▸ TASK OBJECTIVE
Set out exactly, line by line, the stretch of data below that begins at the line containing "of neutral B" and ends at the line containing "initially bare, with", with both ends kept.

▸ RECORDS SHOWN

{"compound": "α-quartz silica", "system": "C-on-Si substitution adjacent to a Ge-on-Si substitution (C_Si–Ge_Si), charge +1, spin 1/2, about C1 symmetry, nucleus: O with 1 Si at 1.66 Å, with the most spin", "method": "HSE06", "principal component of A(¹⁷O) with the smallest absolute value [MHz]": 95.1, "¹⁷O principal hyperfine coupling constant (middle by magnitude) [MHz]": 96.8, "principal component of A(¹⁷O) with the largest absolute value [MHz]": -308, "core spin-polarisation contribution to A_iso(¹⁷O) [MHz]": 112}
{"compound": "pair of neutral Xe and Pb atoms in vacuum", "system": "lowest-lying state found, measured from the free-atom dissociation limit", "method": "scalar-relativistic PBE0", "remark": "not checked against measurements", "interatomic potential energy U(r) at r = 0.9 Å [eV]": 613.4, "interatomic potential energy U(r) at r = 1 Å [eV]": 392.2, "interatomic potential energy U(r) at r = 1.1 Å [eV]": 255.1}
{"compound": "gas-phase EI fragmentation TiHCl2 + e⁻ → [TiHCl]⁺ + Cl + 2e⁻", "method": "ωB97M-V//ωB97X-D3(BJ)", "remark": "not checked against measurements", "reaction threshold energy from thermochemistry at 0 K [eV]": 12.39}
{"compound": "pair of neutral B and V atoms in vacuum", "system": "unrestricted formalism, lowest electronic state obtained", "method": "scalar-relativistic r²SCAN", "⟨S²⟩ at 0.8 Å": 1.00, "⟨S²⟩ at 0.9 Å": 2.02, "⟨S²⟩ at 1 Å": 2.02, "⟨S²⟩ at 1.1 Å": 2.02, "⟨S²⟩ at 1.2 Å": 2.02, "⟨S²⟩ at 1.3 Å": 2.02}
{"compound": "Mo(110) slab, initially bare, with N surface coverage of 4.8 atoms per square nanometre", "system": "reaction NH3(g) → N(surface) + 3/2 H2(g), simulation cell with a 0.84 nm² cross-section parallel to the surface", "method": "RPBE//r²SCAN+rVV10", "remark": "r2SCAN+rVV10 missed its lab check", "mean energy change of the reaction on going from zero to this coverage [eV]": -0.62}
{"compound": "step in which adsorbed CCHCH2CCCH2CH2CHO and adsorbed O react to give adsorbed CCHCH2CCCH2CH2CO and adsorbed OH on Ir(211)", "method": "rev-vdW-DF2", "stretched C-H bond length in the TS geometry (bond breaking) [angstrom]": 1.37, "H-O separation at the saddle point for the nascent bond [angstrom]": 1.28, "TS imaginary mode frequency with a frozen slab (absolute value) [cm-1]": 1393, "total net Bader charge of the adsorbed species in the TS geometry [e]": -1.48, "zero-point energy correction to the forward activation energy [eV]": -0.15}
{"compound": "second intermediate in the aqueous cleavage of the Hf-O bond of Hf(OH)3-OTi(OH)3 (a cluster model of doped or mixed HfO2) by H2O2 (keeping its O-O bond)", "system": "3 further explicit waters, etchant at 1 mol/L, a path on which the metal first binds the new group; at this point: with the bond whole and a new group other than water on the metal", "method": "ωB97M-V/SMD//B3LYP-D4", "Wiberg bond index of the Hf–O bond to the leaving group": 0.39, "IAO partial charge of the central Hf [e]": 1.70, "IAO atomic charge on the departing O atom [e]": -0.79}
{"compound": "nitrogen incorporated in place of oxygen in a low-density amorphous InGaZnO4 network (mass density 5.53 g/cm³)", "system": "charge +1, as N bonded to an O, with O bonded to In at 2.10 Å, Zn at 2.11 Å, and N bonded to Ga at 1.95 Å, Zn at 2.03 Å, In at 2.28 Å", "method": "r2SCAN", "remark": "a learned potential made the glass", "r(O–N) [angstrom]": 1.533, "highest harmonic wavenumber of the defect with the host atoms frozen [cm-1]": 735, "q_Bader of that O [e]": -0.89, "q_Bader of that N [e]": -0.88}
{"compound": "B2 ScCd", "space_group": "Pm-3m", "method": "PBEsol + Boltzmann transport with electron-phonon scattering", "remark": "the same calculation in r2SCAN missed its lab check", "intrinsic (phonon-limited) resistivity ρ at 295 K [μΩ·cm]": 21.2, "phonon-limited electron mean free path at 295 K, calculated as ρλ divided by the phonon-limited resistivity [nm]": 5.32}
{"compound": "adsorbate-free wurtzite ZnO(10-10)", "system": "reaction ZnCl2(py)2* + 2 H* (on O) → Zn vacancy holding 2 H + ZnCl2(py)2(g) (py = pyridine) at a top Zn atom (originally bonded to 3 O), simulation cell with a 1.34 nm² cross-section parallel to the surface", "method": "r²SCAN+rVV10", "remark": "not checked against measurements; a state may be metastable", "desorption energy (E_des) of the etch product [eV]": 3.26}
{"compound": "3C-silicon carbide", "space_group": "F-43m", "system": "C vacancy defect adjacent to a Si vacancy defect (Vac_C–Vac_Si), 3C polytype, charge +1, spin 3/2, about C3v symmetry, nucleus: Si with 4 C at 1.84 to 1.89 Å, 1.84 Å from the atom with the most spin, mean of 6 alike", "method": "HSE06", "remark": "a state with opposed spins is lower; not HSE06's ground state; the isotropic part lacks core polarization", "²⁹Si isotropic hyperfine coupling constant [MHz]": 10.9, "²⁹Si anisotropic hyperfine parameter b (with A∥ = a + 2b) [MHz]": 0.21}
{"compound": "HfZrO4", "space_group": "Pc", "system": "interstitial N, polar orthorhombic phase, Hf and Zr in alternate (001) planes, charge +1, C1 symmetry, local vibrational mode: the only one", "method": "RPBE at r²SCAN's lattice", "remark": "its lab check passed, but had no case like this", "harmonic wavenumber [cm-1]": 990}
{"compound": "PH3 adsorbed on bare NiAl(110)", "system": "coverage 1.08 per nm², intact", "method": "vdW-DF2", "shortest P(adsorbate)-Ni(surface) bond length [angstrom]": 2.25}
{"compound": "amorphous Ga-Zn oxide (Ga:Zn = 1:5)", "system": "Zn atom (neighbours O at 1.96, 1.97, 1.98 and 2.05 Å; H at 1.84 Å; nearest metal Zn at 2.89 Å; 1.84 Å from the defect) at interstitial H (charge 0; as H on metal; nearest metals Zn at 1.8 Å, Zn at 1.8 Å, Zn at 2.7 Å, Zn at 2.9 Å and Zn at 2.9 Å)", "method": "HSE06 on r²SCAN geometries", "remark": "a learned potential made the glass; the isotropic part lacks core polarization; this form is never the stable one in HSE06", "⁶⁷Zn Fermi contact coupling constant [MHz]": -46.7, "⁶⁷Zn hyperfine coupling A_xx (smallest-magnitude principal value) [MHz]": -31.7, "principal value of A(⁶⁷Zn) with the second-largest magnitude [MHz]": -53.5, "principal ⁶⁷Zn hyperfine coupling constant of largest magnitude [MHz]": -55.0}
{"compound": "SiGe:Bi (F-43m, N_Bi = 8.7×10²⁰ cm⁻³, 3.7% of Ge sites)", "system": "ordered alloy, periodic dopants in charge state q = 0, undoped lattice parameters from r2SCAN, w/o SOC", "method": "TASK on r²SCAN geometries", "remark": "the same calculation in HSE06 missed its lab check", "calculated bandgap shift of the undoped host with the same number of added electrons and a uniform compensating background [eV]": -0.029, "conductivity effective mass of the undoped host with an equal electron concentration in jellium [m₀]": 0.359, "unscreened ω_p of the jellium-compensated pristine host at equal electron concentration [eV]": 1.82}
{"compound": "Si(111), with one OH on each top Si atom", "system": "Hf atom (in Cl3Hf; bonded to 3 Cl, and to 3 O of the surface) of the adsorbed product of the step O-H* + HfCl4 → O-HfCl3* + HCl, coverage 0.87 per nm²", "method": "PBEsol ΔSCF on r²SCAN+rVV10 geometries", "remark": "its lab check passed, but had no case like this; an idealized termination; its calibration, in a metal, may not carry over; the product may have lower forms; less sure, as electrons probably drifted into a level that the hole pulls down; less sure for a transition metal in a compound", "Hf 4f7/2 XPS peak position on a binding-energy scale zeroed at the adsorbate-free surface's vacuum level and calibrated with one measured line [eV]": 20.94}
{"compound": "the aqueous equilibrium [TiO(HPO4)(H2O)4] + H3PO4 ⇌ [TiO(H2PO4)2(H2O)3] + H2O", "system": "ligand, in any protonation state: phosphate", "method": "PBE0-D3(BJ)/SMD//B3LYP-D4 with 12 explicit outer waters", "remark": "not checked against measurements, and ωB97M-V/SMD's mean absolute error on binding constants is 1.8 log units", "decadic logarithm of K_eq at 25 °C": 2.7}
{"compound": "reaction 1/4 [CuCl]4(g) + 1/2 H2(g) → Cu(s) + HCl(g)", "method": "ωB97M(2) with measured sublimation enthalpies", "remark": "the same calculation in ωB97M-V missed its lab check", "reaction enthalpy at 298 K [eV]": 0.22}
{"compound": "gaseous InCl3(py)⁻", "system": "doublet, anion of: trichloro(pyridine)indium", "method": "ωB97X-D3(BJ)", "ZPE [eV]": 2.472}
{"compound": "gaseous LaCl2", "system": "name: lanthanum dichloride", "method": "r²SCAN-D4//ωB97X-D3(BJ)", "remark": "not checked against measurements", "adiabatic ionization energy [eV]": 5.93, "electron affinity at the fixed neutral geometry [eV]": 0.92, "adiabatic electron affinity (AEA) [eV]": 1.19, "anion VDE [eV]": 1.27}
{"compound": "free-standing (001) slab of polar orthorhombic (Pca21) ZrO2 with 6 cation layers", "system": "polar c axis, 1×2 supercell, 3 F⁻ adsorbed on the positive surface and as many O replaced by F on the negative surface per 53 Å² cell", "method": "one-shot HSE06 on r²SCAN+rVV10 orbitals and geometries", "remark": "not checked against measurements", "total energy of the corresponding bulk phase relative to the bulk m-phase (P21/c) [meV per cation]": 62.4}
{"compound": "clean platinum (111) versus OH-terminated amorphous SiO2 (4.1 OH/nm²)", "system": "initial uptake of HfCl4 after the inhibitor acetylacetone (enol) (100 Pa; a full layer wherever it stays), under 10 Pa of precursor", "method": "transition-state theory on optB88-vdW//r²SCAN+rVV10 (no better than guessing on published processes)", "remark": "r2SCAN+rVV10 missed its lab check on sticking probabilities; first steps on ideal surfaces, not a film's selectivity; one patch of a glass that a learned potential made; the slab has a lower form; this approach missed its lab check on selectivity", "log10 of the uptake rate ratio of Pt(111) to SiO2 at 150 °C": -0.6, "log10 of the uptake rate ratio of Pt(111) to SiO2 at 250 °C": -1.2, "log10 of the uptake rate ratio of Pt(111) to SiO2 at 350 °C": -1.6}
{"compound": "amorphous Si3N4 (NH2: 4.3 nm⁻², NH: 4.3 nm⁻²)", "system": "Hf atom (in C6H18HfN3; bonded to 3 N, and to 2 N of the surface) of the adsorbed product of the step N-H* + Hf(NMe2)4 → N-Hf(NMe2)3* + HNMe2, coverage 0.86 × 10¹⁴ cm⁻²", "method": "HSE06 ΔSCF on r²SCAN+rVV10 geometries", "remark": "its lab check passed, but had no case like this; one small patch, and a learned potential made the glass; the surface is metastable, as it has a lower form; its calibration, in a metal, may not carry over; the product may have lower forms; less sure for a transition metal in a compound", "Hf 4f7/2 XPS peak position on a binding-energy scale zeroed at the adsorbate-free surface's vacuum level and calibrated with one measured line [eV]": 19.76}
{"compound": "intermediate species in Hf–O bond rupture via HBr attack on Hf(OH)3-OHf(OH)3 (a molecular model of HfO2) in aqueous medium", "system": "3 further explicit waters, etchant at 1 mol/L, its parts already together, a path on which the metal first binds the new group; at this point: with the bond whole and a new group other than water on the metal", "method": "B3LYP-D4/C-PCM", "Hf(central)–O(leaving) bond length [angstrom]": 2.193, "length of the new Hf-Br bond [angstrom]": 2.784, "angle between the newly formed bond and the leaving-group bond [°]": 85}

▸ YOUR SOLUTION
{"compound": "pair of neutral B and V atoms in vacuum", "system": "unrestricted formalism, lowest electronic state obtained", "method": "scalar-relativistic r²SCAN", "⟨S²⟩ at 0.8 Å": 1.00, "⟨S²⟩ at 0.9 Å": 2.02, "⟨S²⟩ at 1 Å": 2.02, "⟨S²⟩ at 1.1 Å": 2.02, "⟨S²⟩ at 1.2 Å": 2.02, "⟨S²⟩ at 1.3 Å": 2.02}
{"compound": "Mo(110) slab, initially bare, with N surface coverage of 4.8 atoms per square nanometre", "system": "reaction NH3(g) → N(surface) + 3/2 H2(g), simulation cell with a 0.84 nm² cross-section parallel to the surface", "method": "RPBE//r²SCAN+rVV10", "remark": "r2SCAN+rVV10 missed its lab check", "mean energy change of the reaction on going from zero to this coverage [eV]": -0.62}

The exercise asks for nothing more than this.